● How to complete this task: Once you have read the listing, output it exactly and completely.

*****

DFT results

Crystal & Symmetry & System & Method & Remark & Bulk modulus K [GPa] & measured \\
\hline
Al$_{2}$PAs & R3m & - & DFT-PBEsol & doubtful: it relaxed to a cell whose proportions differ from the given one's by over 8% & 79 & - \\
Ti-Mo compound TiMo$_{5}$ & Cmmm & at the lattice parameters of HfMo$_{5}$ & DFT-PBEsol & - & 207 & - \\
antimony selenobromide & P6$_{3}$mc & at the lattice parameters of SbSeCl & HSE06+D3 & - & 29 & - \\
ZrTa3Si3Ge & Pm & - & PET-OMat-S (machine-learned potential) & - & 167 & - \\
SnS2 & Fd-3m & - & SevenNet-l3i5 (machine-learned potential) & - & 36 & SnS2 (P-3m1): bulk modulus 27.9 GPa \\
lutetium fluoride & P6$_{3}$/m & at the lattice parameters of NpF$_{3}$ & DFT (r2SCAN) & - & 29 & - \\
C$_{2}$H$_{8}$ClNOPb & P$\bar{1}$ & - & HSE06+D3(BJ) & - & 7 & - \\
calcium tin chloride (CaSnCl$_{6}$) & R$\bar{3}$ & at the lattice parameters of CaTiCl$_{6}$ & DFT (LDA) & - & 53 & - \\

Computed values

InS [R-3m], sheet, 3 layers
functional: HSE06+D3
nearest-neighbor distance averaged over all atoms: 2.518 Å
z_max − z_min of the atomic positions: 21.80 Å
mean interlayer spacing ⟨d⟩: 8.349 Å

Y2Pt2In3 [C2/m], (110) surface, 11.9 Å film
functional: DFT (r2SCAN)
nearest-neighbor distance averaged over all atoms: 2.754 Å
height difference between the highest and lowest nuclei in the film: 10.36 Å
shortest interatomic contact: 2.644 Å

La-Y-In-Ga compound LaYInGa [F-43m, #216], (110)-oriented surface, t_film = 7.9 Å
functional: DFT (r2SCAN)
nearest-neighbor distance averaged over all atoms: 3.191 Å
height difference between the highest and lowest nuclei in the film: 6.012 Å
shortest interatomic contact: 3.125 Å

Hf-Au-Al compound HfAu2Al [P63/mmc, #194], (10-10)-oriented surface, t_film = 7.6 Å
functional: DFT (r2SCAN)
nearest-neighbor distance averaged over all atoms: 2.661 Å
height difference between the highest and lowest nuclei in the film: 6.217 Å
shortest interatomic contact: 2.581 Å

*****

● Response to this exercise:
DFT results

Crystal & Symmetry & System & Method & Remark & Bulk modulus K [GPa] & measured \\
\hline
Al$_{2}$PAs & R3m & - & DFT-PBEsol & doubtful: it relaxed to a cell whose proportions differ from the given one's by over 8% & 79 & - \\
Ti-Mo compound TiMo$_{5}$ & Cmmm & at the lattice parameters of HfMo$_{5}$ & DFT-PBEsol & - & 207 & - \\
antimony selenobromide & P6$_{3}$mc & at the lattice parameters of SbSeCl & HSE06+D3 & - & 29 & - \\
ZrTa3Si3Ge & Pm & - & PET-OMat-S (machine-learned potential) & - & 167 & - \\
SnS2 & Fd-3m & - & SevenNet-l3i5 (machine-learned potential) & - & 36 & SnS2 (P-3m1): bulk modulus 27.9 GPa \\
lutetium fluoride & P6$_{3}$/m & at the lattice parameters of NpF$_{3}$ & DFT (r2SCAN) & - & 29 & - \\
C$_{2}$H$_{8}$ClNOPb & P$\bar{1}$ & - & HSE06+D3(BJ) & - & 7 & - \\
calcium tin chloride (CaSnCl$_{6}$) & R$\bar{3}$ & at the lattice parameters of CaTiCl$_{6}$ & DFT (LDA) & - & 53 & - \\

Computed values

InS [R-3m], sheet, 3 layers
functional: HSE06+D3
nearest-neighbor distance averaged over all atoms: 2.518 Å
z_max − z_min of the atomic positions: 21.80 Å
mean interlayer spacing ⟨d⟩: 8.349 Å

Y2Pt2In3 [C2/m], (110) surface, 11.9 Å film
functional: DFT (r2SCAN)
nearest-neighbor distance averaged over all atoms: 2.754 Å
height difference between the highest and lowest nuclei in the film: 10.36 Å
shortest interatomic contact: 2.644 Å

La-Y-In-Ga compound LaYInGa [F-43m, #216], (110)-oriented surface, t_film = 7.9 Å
functional: DFT (r2SCAN)
nearest-neighbor distance averaged over all atoms: 3.191 Å
height difference between the highest and lowest nuclei in the film: 6.012 Å
shortest interatomic contact: 3.125 Å

Hf-Au-Al compound HfAu2Al [P63/mmc, #194], (10-10)-oriented surface, t_film = 7.6 Å
functional: DFT (r2SCAN)
nearest-neighbor distance averaged over all atoms: 2.661 Å
height difference between the highest and lowest nuclei in the film: 6.217 Å
shortest interatomic contact: 2.581 Å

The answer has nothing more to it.